Task to carry out: Each entry must be written out again exactly as it stands.

Extracted information:
Compound, Space group, Theory, Width of the hyperbolic region [eV], avg. Im ε_inter for λ from 800 to 2500 nm
hexagonal MgNi3Si2, No. 191, r²SCAN, 0.00, 22
Au5In2Ga, P1, r²SCAN, 0.00, 64
monoclinic HgSn3SbAs, No. 11, r2SCAN+rVV10, 0.00, 81
Ca3MgZn4, P4/mmm, r²SCAN, 0.00, 23
Sb3O7, Imma, r²SCAN, 1.29, 0.19
Fe3Ni4, Immm, r²SCAN, 0.00, 20
tetragonal CeMg, No. 123, r²SCAN, 0.00, 36
monoclinic Sc6Pd5Ge, No. 10, r²SCAN, 0.00, 29
tetragonal Pt7CuGe2, No. 139, r²SCAN, 0.00, 54
Y3Ag4Al2, C2/m, r²SCAN, 0.00, 41
tetragonal Sr2Rh3ZnSn4, No. 115, r²SCAN, 0.00, 32
tetragonal Tb2Cu2In, No. 127, r²SCAN, 0.00, 33
orthorhombic Y3Ag5Al6, No. 71, r²SCAN, 0.00, 40
orthorhombic La6Ag5, No. 71, r²SCAN, 0.00, 27
tetragonal Pd5SbSe, No. 123, r²SCAN, 0.00, 30
hexagonal SmPd2Al3, No. 191, r²SCAN, 0.00, 19
orthorhombic Pd3CuGe2, No. 72, r²SCAN, 0.00, 32
β-MoGe2, -, r²SCAN, 0.00, 5.6
hexagonal CaNi2Al3, No. 191, r²SCAN, 0.00, 28
trigonal Zr8Sn2C3N3, No. 164, r²SCAN, 0.00, 38
monoclinic Ta4Nb3W2, No. 12, r²SCAN, 0.00, 21
monoclinic LaNiPtSn2, No. 11, r²SCAN, 0.00, 34
Zr4AuC2S, P-6m2, r²SCAN, 0.00, 35
tetragonal Sc2IrCu, No. 123, r²SCAN, 0.00, 24
trigonal Ba2RhAgIn6, No. 164, r²SCAN, 0.00, 35
Y2IrPd3In2, P3m1, r²SCAN, 0.00, 39
NbW2Mo3, Cmmm, r²SCAN, 0.00, 29
tetragonal Sr2La4As3N2, No. 139, r2SCAN+rVV10, 0.44, 1.0
monoclinic Pd2AuSn4, No. 12, r²SCAN, 0.00, 42
monoclinic Ca4Cu2Ga3, No. 12, r²SCAN, 0.00, 37
hexagonal Sc3Pt3Zn2, No. 193, r²SCAN, 0.00, 48
monoclinic Y3RuAl3, No. 12, r²SCAN, 0.00, 39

Solution:
Compound, Space group, Theory, Width of the hyperbolic region [eV], avg. Im ε_inter for λ from 800 to 2500 nm
hexagonal MgNi3Si2, No. 191, r²SCAN, 0.00, 22
Au5In2Ga, P1, r²SCAN, 0.00, 64
monoclinic HgSn3SbAs, No. 11, r2SCAN+rVV10, 0.00, 81
Ca3MgZn4, P4/mmm, r²SCAN, 0.00, 23
Sb3O7, Imma, r²SCAN, 1.29, 0.19
Fe3Ni4, Immm, r²SCAN, 0.00, 20
tetragonal CeMg, No. 123, r²SCAN, 0.00, 36
monoclinic Sc6Pd5Ge, No. 10, r²SCAN, 0.00, 29
tetragonal Pt7CuGe2, No. 139, r²SCAN, 0.00, 54
Y3Ag4Al2, C2/m, r²SCAN, 0.00, 41
tetragonal Sr2Rh3ZnSn4, No. 115, r²SCAN, 0.00, 32
tetragonal Tb2Cu2In, No. 127, r²SCAN, 0.00, 33
orthorhombic Y3Ag5Al6, No. 71, r²SCAN, 0.00, 40
orthorhombic La6Ag5, No. 71, r²SCAN, 0.00, 27
tetragonal Pd5SbSe, No. 123, r²SCAN, 0.00, 30
hexagonal SmPd2Al3, No. 191, r²SCAN, 0.00, 19
orthorhombic Pd3CuGe2, No. 72, r²SCAN, 0.00, 32
β-MoGe2, -, r²SCAN, 0.00, 5.6
hexagonal CaNi2Al3, No. 191, r²SCAN, 0.00, 28
trigonal Zr8Sn2C3N3, No. 164, r²SCAN, 0.00, 38
monoclinic Ta4Nb3W2, No. 12, r²SCAN, 0.00, 21
monoclinic LaNiPtSn2, No. 11, r²SCAN, 0.00, 34
Zr4AuC2S, P-6m2, r²SCAN, 0.00, 35
tetragonal Sc2IrCu, No. 123, r²SCAN, 0.00, 24
trigonal Ba2RhAgIn6, No. 164, r²SCAN, 0.00, 35
Y2IrPd3In2, P3m1, r²SCAN, 0.00, 39
NbW2Mo3, Cmmm, r²SCAN, 0.00, 29
tetragonal Sr2La4As3N2, No. 139, r2SCAN+rVV10, 0.44, 1.0
monoclinic Pd2AuSn4, No. 12, r²SCAN, 0.00, 42
monoclinic Ca4Cu2Ga3, No. 12, r²SCAN, 0.00, 37
hexagonal Sc3Pt3Zn2, No. 193, r²SCAN, 0.00, 48
monoclinic Y3RuAl3, No. 12, r²SCAN, 0.00, 39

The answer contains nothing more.